WHAT TO WORK ON
Having found the line containing "21. LaMnIrSi₂ (space" in the data below, reproduce that line and each one after it to the end, exactly, and include nothing else.

[Stored data]

BEGIN

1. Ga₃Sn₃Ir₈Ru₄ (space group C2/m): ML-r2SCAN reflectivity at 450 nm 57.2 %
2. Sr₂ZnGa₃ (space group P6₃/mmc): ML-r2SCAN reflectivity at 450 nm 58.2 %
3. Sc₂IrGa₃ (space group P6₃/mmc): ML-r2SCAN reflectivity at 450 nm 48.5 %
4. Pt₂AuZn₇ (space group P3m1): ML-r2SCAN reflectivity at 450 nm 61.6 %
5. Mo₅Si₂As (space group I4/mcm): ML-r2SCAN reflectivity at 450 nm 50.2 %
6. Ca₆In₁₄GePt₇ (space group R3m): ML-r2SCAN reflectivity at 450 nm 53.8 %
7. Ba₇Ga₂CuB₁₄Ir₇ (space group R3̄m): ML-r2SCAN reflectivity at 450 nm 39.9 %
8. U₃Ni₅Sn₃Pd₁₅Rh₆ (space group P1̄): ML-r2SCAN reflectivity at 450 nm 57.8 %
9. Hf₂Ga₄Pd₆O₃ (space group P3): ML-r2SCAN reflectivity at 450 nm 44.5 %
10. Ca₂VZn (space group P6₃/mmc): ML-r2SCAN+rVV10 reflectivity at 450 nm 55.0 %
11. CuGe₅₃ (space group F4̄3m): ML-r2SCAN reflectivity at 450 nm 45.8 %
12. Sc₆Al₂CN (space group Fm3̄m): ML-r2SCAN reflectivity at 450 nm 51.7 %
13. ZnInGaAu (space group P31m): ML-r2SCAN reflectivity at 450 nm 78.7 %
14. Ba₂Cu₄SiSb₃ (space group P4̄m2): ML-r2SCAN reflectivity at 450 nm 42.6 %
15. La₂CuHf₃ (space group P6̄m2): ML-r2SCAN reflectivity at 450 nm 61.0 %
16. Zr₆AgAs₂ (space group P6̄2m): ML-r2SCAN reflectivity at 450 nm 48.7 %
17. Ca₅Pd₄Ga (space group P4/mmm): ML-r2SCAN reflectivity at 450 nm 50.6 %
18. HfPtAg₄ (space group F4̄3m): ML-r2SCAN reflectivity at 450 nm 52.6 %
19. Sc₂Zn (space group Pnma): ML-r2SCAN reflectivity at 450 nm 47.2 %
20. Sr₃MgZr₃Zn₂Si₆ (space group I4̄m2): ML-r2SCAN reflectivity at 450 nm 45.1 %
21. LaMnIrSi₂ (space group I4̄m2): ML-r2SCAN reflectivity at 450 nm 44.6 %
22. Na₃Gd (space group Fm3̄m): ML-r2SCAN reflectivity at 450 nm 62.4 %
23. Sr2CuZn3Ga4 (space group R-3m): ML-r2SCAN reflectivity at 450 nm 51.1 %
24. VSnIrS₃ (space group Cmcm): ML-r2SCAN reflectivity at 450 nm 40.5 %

END

RESULT FOR THIS EXERCISE
21. LaMnIrSi₂ (space group I4̄m2): ML-r2SCAN reflectivity at 450 nm 44.6 %
22. Na₃Gd (space group Fm3̄m): ML-r2SCAN reflectivity at 450 nm 62.4 %
23. Sr2CuZn3Ga4 (space group R-3m): ML-r2SCAN reflectivity at 450 nm 51.1 %
24. VSnIrS₃ (space group Cmcm): ML-r2SCAN reflectivity at 450 nm 40.5 %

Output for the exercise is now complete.